→ **Required action**
Can you pull out each line of the data below that includes the word "simulated"?
※
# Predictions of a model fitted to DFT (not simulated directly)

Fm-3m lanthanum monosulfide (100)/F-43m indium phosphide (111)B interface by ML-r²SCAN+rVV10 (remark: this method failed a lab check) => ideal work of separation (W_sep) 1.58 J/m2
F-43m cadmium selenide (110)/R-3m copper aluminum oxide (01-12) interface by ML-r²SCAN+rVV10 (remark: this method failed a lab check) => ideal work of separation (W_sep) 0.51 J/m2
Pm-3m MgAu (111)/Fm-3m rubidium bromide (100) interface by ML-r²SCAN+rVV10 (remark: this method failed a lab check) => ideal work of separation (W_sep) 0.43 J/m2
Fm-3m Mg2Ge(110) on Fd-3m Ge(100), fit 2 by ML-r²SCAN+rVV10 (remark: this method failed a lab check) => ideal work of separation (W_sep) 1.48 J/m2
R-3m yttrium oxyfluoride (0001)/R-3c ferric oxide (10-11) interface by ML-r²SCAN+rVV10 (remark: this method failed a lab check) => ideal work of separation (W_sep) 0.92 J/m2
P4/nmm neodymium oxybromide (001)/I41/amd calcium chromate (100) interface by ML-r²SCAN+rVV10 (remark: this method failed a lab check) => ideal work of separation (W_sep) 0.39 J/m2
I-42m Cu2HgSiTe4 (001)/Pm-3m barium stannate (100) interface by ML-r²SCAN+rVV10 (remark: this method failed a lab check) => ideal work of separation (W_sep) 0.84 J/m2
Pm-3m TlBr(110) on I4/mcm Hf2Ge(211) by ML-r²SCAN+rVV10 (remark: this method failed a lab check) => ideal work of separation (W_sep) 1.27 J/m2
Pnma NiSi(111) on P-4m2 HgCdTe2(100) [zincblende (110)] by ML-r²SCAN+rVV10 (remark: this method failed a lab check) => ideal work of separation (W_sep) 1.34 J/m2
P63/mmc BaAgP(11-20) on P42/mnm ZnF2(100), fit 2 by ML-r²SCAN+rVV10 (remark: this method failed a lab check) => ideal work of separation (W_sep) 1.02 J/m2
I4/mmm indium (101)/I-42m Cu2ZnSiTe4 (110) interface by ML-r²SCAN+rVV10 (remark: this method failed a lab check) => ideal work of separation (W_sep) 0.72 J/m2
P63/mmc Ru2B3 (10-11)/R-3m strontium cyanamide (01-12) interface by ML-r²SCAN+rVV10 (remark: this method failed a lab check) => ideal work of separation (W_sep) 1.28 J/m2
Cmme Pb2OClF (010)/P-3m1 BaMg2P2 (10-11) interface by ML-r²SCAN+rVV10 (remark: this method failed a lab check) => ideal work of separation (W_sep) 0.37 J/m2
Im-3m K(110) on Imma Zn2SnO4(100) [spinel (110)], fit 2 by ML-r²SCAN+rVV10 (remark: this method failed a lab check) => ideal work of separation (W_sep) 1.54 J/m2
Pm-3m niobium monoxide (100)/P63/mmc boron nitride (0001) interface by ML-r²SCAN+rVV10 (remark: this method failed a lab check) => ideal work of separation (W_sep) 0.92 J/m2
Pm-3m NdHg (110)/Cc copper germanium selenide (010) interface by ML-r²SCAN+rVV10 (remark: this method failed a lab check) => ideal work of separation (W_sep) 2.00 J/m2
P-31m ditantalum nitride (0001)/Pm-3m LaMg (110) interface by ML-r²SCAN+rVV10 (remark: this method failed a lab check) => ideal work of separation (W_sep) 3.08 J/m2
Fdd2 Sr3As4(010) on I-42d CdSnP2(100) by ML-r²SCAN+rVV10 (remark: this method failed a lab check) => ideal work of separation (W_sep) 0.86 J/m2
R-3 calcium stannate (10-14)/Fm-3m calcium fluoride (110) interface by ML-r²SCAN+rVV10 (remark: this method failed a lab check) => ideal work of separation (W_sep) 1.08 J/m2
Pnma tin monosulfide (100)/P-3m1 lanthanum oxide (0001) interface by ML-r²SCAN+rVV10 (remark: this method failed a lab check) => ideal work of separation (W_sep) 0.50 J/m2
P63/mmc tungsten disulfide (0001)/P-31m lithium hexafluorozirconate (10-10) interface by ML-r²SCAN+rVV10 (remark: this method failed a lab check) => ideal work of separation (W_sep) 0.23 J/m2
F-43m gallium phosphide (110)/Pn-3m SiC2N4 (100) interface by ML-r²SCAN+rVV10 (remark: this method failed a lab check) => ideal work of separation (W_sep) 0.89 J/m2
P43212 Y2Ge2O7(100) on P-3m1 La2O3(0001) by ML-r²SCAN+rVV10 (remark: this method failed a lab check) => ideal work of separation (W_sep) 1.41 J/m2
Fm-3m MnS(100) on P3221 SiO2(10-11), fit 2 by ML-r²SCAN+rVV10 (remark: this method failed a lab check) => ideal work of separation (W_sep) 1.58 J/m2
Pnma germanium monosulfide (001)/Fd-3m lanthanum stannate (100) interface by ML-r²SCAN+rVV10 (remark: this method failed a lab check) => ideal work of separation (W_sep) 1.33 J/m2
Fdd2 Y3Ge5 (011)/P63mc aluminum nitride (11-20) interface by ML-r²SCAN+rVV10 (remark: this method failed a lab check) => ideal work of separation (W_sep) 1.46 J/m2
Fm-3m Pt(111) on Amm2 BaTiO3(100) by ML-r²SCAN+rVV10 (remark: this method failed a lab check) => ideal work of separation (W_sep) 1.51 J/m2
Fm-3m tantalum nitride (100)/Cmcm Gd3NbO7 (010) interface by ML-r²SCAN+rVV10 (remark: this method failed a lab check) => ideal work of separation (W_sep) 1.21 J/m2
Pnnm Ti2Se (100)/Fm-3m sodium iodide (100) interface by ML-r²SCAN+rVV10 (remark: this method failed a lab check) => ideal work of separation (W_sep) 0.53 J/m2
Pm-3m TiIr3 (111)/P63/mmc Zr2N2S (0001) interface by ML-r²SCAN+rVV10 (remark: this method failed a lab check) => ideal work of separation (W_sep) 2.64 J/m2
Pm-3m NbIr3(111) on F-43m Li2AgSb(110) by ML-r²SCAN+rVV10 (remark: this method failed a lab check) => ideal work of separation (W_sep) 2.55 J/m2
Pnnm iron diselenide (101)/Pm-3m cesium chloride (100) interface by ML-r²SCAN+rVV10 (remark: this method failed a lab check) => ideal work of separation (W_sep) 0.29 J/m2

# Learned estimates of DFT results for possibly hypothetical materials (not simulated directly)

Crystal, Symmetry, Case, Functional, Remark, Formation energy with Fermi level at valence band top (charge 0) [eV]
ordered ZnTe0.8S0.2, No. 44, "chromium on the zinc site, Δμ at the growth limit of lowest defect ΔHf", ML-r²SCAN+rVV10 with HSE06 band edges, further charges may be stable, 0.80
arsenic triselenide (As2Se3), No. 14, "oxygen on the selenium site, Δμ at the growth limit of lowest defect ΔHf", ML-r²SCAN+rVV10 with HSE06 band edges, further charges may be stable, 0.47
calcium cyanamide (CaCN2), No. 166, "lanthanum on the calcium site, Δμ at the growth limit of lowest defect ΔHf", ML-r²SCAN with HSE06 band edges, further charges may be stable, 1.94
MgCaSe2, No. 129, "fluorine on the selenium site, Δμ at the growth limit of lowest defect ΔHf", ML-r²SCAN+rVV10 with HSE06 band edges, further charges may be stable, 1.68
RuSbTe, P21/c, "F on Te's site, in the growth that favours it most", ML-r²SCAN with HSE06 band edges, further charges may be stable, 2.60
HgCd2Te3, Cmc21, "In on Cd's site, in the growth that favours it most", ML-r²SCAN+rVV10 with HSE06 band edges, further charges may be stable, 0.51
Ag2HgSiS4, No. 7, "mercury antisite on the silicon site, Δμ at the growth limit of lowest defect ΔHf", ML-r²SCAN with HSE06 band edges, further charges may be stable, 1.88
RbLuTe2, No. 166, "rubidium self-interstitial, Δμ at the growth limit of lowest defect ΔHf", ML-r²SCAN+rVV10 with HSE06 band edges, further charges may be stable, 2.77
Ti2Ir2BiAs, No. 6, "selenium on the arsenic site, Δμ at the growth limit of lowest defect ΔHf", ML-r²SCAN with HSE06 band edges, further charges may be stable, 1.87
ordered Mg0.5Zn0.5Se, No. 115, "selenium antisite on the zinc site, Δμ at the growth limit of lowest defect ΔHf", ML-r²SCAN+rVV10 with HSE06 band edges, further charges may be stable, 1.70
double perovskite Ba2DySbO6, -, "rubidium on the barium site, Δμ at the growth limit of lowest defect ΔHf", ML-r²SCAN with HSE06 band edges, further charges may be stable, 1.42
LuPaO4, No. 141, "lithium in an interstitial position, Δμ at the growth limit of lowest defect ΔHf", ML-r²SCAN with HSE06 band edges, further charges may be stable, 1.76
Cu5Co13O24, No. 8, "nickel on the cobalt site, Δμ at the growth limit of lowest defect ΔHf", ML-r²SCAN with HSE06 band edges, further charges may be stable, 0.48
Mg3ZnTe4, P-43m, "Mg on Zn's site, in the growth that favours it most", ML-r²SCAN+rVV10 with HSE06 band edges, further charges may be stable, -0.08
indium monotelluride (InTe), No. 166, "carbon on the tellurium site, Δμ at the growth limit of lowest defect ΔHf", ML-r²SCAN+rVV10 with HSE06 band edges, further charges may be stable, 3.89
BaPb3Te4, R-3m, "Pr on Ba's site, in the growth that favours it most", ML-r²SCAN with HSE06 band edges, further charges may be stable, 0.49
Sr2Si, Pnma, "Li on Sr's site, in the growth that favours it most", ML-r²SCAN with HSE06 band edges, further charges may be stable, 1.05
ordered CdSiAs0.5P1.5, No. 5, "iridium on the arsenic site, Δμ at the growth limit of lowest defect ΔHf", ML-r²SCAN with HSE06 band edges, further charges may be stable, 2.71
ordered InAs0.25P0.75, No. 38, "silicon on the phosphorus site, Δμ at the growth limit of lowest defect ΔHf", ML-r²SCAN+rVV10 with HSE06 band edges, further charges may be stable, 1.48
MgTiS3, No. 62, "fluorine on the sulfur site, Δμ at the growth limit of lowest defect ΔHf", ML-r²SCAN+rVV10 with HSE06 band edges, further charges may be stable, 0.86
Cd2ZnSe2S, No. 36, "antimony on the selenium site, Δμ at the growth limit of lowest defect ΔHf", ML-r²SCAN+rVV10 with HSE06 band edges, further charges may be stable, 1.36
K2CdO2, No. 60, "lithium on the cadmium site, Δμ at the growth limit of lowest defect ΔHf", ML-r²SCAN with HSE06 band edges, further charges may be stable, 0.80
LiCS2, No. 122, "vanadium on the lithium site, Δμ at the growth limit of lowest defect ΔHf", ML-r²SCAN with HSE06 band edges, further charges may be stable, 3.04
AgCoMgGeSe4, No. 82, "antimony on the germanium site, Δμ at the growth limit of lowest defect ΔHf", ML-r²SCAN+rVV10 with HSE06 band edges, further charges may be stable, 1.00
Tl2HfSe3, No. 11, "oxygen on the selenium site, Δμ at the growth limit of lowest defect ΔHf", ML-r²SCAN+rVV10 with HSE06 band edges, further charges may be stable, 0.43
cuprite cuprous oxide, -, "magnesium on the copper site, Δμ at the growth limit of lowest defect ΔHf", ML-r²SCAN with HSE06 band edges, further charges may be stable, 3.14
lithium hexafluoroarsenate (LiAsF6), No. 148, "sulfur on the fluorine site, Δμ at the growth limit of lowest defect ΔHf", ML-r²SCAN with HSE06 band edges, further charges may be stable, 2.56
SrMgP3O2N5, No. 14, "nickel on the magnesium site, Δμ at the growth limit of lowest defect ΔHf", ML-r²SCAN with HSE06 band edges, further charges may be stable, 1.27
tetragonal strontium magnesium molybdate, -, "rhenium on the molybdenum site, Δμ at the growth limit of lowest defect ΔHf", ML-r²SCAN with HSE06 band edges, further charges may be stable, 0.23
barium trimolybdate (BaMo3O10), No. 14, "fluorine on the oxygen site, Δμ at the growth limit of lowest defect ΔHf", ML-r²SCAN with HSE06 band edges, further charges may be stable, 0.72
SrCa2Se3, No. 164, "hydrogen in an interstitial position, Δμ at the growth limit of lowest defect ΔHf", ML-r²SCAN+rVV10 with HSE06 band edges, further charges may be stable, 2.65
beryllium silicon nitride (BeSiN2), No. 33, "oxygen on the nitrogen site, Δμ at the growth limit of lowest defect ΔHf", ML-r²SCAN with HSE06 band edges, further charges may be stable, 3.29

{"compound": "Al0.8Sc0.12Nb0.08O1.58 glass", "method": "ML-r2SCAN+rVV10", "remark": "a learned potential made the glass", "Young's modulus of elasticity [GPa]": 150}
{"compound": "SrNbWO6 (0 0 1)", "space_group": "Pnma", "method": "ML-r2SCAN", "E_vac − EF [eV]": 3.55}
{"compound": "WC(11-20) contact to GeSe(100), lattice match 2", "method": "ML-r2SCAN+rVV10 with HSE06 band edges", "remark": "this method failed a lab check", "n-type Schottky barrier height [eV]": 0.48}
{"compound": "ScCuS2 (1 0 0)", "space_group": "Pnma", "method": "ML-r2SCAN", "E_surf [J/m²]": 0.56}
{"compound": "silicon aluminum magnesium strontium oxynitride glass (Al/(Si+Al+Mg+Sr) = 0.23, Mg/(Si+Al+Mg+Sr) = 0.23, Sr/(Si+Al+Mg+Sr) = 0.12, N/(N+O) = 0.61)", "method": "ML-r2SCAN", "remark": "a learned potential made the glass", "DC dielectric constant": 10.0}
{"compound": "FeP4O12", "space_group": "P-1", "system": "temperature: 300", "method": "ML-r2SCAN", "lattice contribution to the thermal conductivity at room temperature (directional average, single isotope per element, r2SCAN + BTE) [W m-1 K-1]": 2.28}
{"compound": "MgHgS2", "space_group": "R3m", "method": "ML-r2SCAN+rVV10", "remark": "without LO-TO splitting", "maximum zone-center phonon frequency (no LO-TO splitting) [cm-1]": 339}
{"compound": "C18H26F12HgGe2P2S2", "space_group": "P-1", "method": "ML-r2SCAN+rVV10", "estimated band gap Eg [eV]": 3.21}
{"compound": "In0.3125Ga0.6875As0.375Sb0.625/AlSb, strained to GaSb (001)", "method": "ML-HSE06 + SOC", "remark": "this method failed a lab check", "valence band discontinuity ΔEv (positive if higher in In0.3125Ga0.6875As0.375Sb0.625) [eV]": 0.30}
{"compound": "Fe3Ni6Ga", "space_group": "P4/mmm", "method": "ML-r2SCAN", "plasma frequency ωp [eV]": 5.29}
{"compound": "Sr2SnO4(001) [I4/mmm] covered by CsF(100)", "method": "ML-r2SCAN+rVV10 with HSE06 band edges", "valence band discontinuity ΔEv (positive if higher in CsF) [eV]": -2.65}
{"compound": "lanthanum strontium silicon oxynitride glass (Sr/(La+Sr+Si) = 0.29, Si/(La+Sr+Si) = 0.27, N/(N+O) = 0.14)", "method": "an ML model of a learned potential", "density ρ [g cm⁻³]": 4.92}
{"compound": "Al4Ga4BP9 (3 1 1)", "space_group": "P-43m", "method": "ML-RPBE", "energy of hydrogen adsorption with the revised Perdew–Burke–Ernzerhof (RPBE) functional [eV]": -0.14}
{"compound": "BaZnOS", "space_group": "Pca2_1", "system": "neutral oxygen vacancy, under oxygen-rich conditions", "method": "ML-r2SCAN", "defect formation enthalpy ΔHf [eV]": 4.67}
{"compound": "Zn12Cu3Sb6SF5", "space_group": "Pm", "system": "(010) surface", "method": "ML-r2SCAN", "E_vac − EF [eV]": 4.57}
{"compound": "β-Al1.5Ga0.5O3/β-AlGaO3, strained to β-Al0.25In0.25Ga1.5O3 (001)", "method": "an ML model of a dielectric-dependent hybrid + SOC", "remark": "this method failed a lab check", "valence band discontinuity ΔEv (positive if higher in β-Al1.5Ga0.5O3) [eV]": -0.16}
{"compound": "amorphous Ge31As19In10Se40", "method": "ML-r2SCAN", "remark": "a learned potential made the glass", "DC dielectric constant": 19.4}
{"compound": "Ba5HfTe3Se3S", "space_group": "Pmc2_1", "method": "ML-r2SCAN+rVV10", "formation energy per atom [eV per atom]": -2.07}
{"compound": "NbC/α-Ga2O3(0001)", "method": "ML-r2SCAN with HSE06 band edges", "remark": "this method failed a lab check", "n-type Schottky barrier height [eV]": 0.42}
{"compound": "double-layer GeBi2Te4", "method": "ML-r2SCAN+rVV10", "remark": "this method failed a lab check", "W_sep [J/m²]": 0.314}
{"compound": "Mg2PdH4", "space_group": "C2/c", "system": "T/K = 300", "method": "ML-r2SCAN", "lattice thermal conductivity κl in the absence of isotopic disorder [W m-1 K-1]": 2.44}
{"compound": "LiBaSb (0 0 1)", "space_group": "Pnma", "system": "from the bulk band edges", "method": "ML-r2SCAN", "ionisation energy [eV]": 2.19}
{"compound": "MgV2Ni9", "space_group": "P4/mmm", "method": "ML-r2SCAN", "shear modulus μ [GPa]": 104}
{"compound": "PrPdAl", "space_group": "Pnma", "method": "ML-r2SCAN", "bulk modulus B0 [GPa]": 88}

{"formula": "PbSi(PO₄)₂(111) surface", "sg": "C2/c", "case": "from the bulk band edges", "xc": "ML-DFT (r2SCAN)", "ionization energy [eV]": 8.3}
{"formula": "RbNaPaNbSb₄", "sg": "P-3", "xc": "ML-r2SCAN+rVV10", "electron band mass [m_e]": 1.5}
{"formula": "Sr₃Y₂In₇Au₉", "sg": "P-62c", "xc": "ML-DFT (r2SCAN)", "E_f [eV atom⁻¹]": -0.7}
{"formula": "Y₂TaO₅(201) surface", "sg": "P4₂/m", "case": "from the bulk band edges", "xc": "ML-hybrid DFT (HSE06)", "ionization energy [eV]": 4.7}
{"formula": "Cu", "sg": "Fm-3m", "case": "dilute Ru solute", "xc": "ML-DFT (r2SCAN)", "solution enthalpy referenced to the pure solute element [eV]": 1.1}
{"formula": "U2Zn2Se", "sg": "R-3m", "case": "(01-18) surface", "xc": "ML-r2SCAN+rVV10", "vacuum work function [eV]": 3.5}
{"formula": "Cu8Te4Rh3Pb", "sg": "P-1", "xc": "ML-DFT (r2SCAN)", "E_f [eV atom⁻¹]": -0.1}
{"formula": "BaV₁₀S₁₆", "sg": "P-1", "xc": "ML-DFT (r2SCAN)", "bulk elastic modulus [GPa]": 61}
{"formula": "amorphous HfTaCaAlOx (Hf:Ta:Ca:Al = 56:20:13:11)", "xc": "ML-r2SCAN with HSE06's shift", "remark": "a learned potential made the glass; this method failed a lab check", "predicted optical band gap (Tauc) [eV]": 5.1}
※
→ **Answer**
# Predictions of a model fitted to DFT (not simulated directly)
# Learned estimates of DFT results for possibly hypothetical materials (not simulated directly)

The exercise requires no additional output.